* [TRY IT]
Of the lines listed below, return exactly those that run from the line containing "O 7.177 4.342 15.977" through the line containing "O 2.168 2.784 17.845", both included.

»»

Hf 2.002 2.748 19.563
Hf 2.129 6.189 19.6
O 0.713 1.124 20.032
O 5.886 4.411 20.052
O 0.695 4.551 20.076
O 0.652 7.636 20.082
O 6.044 7.912 20.132
O 6.044 0.902 20.166
O 1.944 2.683 21.715
O 7.199 2.679 21.724
O 1.948 6.178 21.715
O 7.199 6.173 21.72
O 1.944 9.676 21.715
O 7.193 9.682 21.722
O 4.669 2.679 21.909
O 9.92 2.683 21.92
O 4.672 6.179 21.917
O 9.92 6.182 21.912
O 4.668 9.681 21.917
O 9.914 9.679 21.907
Hf 0.529 0.929 22.195
Hf 5.784 0.931 22.206
Hf 0.535 4.433 22.201
Hf 5.786 4.428 22.203
Hf 0.533 7.932 22.197
Hf 5.782 7.93 22.203
Hf 3.196 2.678 23.299
Hf 8.447 2.68 23.31
Hf 3.196 6.178 23.303
Hf 8.449 6.179 23.305
Hf 3.193 9.679 23.302
Hf 8.447 9.678 23.304
O 1.897 0.929 23.668
O 4.338 0.933 23.727
O 7.15 0.933 23.683
O 9.592 0.925 23.723
O 1.898 4.434 23.678
O 4.34 4.425 23.722
O 7.15 4.429 23.681
O 9.594 4.434 23.728
O 1.901 7.931 23.672
O 4.342 7.928 23.728
O 7.153 7.928 23.674
O 9.595 7.931 23.725

A slab (Hf24In6O109Po2Si24), relaxed in r2SCAN:
165
Lattice="10.5 0 0 0 10.5 0 0 0 29" pbc="T T F"
O 3.106 8.949 5.071
O 0.48 10.253 5.1
O 5.95 8.423 5.222
O 4.925 0.256 5.552
Si 4.584 9.181 5.749
O 8.492 9.428 5.659
O 8.967 1.576 5.8
Si 1.683 9.349 5.794
O 7.892 6.78 5.897
Si 9.61 0.079 5.978
Si 7.364 8.308 6.066
O 0.907 7.991 6.187
O 6.48 2.259 6.315
O 8.209 4.13 6.49
O 10.202 5.732 6.61
Si 8.014 2.541 6.722
Si 5.309 1.259 6.756
Si 8.597 5.654 6.841
O 3.987 2.076 7.124
O 2.145 10.183 7.106
Si 0.682 6.831 7.266
O 4.511 8.769 7.343
O 10.131 0.107 7.536
O 2.105 6.207 7.637
O 7.072 8.589 7.65
O 5.833 0.377 8.018
Si 1.116 0.447 8.099
O 1.533 2.036 8.084
O 8.243 2.182 8.294
Si 3.064 2.583 8.322
Si 5.747 9.278 8.288
O 3.358 4.165 8.39
O 8.265 6.064 8.391
O 0.012 7.313 8.67
Si 2.675 5.5 8.957
Si 9.135 6.939 9.436
O 3.859 2.022 9.681
O 1.167 10.458 9.664
O 1.281 4.873 9.785
O 5.641 8.884 9.785
Si 8.202 2.15 9.89
O 3.566 6.512 9.857
O 8.386 8.298 9.863
O 6.63 2.371 10.308
O 8.606 0.615 10.391
O 9.377 3.253 10.362
Si 10.424 4.592 10.712
O 9.502 5.941 10.657
Si 5.09 1.955 10.773
O 2.054 8.336 10.931
Si 8.543 9.544 10.898
Si 1.102 9.637 11.077
Si 3.359 7.419 11.227
O 5.114 0.427 11.342
Si 5.642 9.414 11.305
O 10.044 9.191 11.449
O 7.195 9.394 11.828
O 4.567 8.336 11.866
O 4.716 2.92 12.002
O 0.351 4.324 12.24
O 3.081 6.339 12.355
O 1.446 10.415 12.453
Po 0.001 2 12.915
Si 5.256 3.3 13.492
O 6.893 3.322 13.486
O 9.56 0.422 13.714
O 4.897 4.884 13.69
Si 3.564 5.811 13.797
In 0.467 9.112 14.058
O 1.45 2.171 14.19
In 0.182 5.191 14.221
O 9.371 3.344 14.284
O 2.304 5.002 14.376
O 4.684 2.339 14.639
O 1.131 7.292 14.734
Si 7.803 3.331 14.845
O 8.985 6.098 14.846
O 3.986 6.938 14.91
O 9.076 8.686 14.882
In 8.769 0.16 15.633
O 7.61 1.891 15.573
Si 8.809 7.358 15.808
O 0.619 10.234 15.915
O 7.177 4.342 15.977
In 5.676 6.089 16.042
O 3.751 10.486 16.049
In 5.608 1.148 16.067
Po 2.138 1.21 16.055
O 6.86 9.96 16.052
Hf 2.188 6.174 16.226
O 0.655 4.831 16.309
O 7.287 7.36 16.402
O 3.871 5.006 16.495
O 9.613 7.716 17.246
O 2.05 7.907 17.62
O 5.502 2.679 17.764
O 9.153 2.686 17.845
O 2.168 2.784 17.845
O 5.319 7.935 17.827
O 9.039 10.326 17.826
Hf 7 9.155 17.906
O 1.95 0.127 18.004
O 9.032 5.193 18.039
O 5.492 0.05 18.055
O 5.757 5.269 18.09
Hf 0.331 9.209 18.095
In 3.718 9.271 18.137
Hf 7.405 3.926 18.18
Hf 0.272 4.027 18.194
O 2.103 5.325 18.213
Hf 3.896 4.037 18.286
Hf 9.068 1.279 19.42
O 7.411 7.708 19.364
Hf 5.561 1.372 19.549
Hf 9.065 6.54 19.495
Hf 5.554 6.676 19.533
Hf 2.104 1.454 19.577
O 7.325 2.479 19.618
Hf 2.054 6.74 19.594
O 0.271 7.793 19.581
O 0.339 2.479 19.671
O 3.845 2.54 19.768
O 3.754 7.752 19.775
O 0.278 5.221 19.948
O 0.238 10.415 19.869
O 7.314 10.438 19.86
O 3.755 0.019 19.968
O 3.931 5.232 19.956
O 7.375 5.193 19.979
O 2.062 1.103 21.607
O 5.563 1.102 21.611
O 9.063 1.103 21.611
O 2.064 6.354 21.616
O 5.563 6.35 21.614
O 9.066 6.354 21.613
O 2.066 3.827 21.806
O 5.565 3.824 21.807
O 9.066 3.827 21.811
O 2.066 9.075 21.809
O 5.566 9.073 21.805
O 9.064 9.075 21.807
Hf 0.315 4.942 22.098
Hf 3.816 4.941 22.096
Hf 7.316 4.939 22.096
Hf 0.314 10.19 22.092
Hf 3.817 10.188 22.091
Hf 7.316 10.19 22.094
Hf 2.065 2.352 23.193
Hf 5.564 2.352 23.197
Hf 9.065 2.352 23.197
Hf 2.064 7.604 23.201
Hf 5.565 7.603 23.197
Hf 9.064 7.603 23.198
O 0.315 1.057 23.564
O 3.815 1.056 23.562
O 7.316 1.056 23.568
O 0.318 3.497 23.621
O 3.815 3.498 23.621
O 7.314 3.497 23.623
O 0.314 6.308 23.572
O 3.816 6.307 23.569
O 7.315 6.307 23.567
O 3.816 8.749 23.622
O 7.313 8.748 23.622
O 0.314 8.751 23.62

A slab (Hf24In6O109Po2Si24), relaxed in r2SCAN:
165
Lattice="10.5 0 0 0 10.5 0 0 0 29" pbc="T T F"
O 5.563 3.87 5.137
O 8.309 4.967 5.151
O 2.836 3.386 5.371
O 0.028 6.51 5.41
O 0.514 9.245 5.526
O 0.252 3.848 5.634
O 1.137 1.319 5.829
Si 7.028 4.199 5.839
Si 9.777 5.136 5.873
O 6.629 0.207 6.031
O 9.182 0.542 6.05
O 7.637 2.713 6.047
Si 4.324 3.213 6.013
O 4.456 1.588 6.142
Si 1.472 2.885 6.107
Si 0.607 7.782 6.24
O 4.326 9.26 6.19
Si 0.201 0.11 6.361
Si 7.81 1.194 6.547
Si 5.103 0.162 6.583
O 2.194 7.564 6.559
O 6.644 5.121 7.134
Si 3.623 8.075 7.129
O 4.559 6.758 7.343
O 4.365 4.037 7.435
O 9.522 5.233 7.46
O 10.154 7.907 7.564
O 1.792 2.909 7.699
Si 5.218 5.362 7.902
O 0.399 10.289 7.983
O 7.838 1.337 8.148
O 5.194 0.178 8.191
Si 8.233 5.223 8.432
O 3.38 8.829 8.555
Si 10.381 8.952 8.796
O 10.168 2.554 8.95
O 7.975 3.819 9.136
Si 8.616 2.294 9.191
Si 1.271 2.631 9.241
O 7.865 6.502 9.281
O 5.669 8.025 9.324
Si 5.016 9.552 9.363
O 5.581 5.472 9.453
O 9.125 9.564 9.63
O 0.58 7.896 9.784
O 1.72 1.317 10.096
O 1.615 3.971 10.1
Si 6.378 6.817 10.051
O 6.556 10.08 10.095
Si 8.022 10.392 10.534
O 8.366 1.541 10.572
O 4.202 10.118 10.628
O 2.514 6.42 10.724
Si 1.59 7.751 11.01
Si 2.47 4.82 11.209
O 3.946 4.12 11.304
O 2 9.273 11.285
Si 1.723 0.387 11.486
O 6.506 6.925 11.636
O 5.298 1.785 11.706
Si 4.486 0.388 12.005
O 8.162 10.09 12.097
O 0.381 0.57 12.304
Si 4.909 3.233 12.294
O 2.966 0.849 12.446
O 6.33 4.125 12.424
O 9.272 5.696 12.469
O 0.884 7.349 12.466
O 1.787 4.799 12.67
Po 8.562 3.698 12.8
O 3.972 6.552 13.155
O 5.085 9.978 13.169
Si 9.947 6.936 13.258
In 6.886 9.021 13.306
Hf 5.765 5.965 13.381
O 9.07 8.216 13.538
In 9.528 10.462 13.719
O 4.285 3.152 13.758
O 9.121 2.082 13.996
Hf 2.232 6.239 13.977
O 6.57 7.394 14.487
O 8.161 4.366 14.601
O 0.209 6.513 14.669
O 7.72 10.17 14.828
O 5.69 5.173 15.239
O 0.384 9.516 15.239
O 2.837 8.04 15.254
Po 2.309 9.969 15.343
O 2.641 5.125 15.52
In 4.973 3.326 15.662
O 0.44 3.523 15.815
Hf 9.049 2.945 15.962
O 6.603 2.138 16.338
Si 1.883 3.95 16.314
O 3.002 2.708 16.423
In 6.819 6.518 16.399
In 10.151 7.566 16.443
O 9.196 1.155 16.627
Hf 7.527 0.036 16.738
O 8.722 6.136 17.073
O 2.387 9.704 17.347
O 5.641 9.752 17.283
In 3.298 7.645 17.424
O 8.633 8.863 17.409
O 5.197 6.872 17.626
O 1.29 7.093 17.649
O 8.342 3.633 17.774
O 5.061 4.08 17.838
O 1.854 4.389 17.885
Hf 6.597 2.683 18.356
Hf 3.201 2.828 18.547
O 7.202 0.864 18.715
O 4.762 1.648 18.849
O 1.755 1.575 18.931
Hf 8.678 5.091 19.194
Hf 5.41 10.246 19.16
Hf 5.143 5.615 19.306
O 3.31 6.597 19.311
O 7.226 6.563 19.294
Hf 8.615 8.231 19.326
Hf 1.654 10.227 19.341
Hf 1.361 5.777 19.351
O 9.983 6.709 19.415
O 3.489 9.5 19.747
O 6.853 4.087 19.837
O 10.469 4.282 19.822
O 10.404 9.331 19.759
O 3.521 4.177 19.919
O 6.901 9.104 19.889
O 1.677 0.138 21.47
O 5.182 0.136 21.469
O 8.68 0.14 21.47
O 1.686 5.388 21.483
O 5.185 5.387 21.483
O 8.688 5.393 21.489
O 1.681 2.862 21.675
O 5.184 2.861 21.672
O 8.683 2.865 21.678
O 1.686 8.109 21.667
O 5.184 8.107 21.668
O 8.685 8.111 21.676
Hf 3.435 9.225 21.95
Hf 3.433 3.977 21.963
Hf 6.933 3.979 21.969
Hf 10.434 3.979 21.971
Hf 6.933 9.224 21.954
Hf 10.436 9.227 21.952
Hf 1.68 1.387 23.058
Hf 5.182 1.387 23.057
Hf 8.681 1.387 23.059
Hf 1.687 6.642 23.065
Hf 5.184 6.64 23.066
Hf 8.687 6.643 23.072
O 3.432 0.093 23.421
O 6.93 0.092 23.426
O 10.429 0.092 23.427
O 3.437 5.345 23.438
O 6.935 5.345 23.444
O 10.442 5.346 23.447
O 3.432 2.534 23.487
O 6.93 2.534 23.491
O 10.431 2.533 23.492
O 3.435 7.79 23.486
O 6.933 7.788 23.487
O 10.439 7.79 23.485

A slab (Hf24In6O109Po2Si24), relaxed in r2SCAN:
165
Lattice="10.5 0 0 0 10.5 0 0 0 29" pbc="T T F"
O 8.124 0.929 5.144
O 9.106 3.44 5.344
O 7.974 6.078 5.288
O 0.269 1.223 5.416
O 7.489 8.835 5.361
O 5.513 0.102 5.457
Si 9.298 1.867 5.782
Si 7.098 10.354 5.806
O 2.879 0.58 5.956
O 4.642 2.486 6.049
Si 7.268 7.373 6.041
Si 8.251 4.642 6.066
O 5.643 7.14 6.081
O 1.047 9.253 6.221
Si 1.318 0.357 6.336
Si 4.408 0.924 6.34
O 6.774 4.021 6.266
O 4.247 4.987 6.303
O 2.831 7.26 6.4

««

* [OUTPUT OF THE EXERCISE]
O 7.177 4.342 15.977
In 5.676 6.089 16.042
O 3.751 10.486 16.049
In 5.608 1.148 16.067
Po 2.138 1.21 16.055
O 6.86 9.96 16.052
Hf 2.188 6.174 16.226
O 0.655 4.831 16.309
O 7.287 7.36 16.402
O 3.871 5.006 16.495
O 9.613 7.716 17.246
O 2.05 7.907 17.62
O 5.502 2.679 17.764
O 9.153 2.686 17.845
O 2.168 2.784 17.845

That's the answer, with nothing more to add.